- **Required work**
Would you restate the data exactly as given?

- **The data**
PBEsol+DMFT predicts that VHfTaC3 (Imm2) has a largest local d moment surviving at long times in the paramagnet of 0.253 Bohr magnetons, a maximum instantaneous local moment of a d shell of 1.776 Bohr magnetons and a quasiparticle mass enhancement 1/Z of 1.199.

DFT (PBEsol) gives tetragonal BaFeRhP2 (#119) (uniaxial strain ∥ [001]: +1%) a mean atomic volume of 18 A^3/atom.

Simulation summary

* zinc blende gallium bismide (F-43m): r2SCAN+rVV10 modulus of rigidity 24.5 GPa, Young's modulus (Y) 62.2 GPa, Poisson's ratio 0.27, calculated density 7.34 g/cm3, K 45.0 GPa, elastic anisotropy index Aᵁ 0.53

- **Written response**
PBEsol+DMFT predicts that VHfTaC3 (Imm2) has a largest local d moment surviving at long times in the paramagnet of 0.253 Bohr magnetons, a maximum instantaneous local moment of a d shell of 1.776 Bohr magnetons and a quasiparticle mass enhancement 1/Z of 1.199.

DFT (PBEsol) gives tetragonal BaFeRhP2 (#119) (uniaxial strain ∥ [001]: +1%) a mean atomic volume of 18 A^3/atom.

Simulation summary

* zinc blende gallium bismide (F-43m): r2SCAN+rVV10 modulus of rigidity 24.5 GPa, Young's modulus (Y) 62.2 GPa, Poisson's ratio 0.27, calculated density 7.34 g/cm3, K 45.0 GPa, elastic anisotropy index Aᵁ 0.53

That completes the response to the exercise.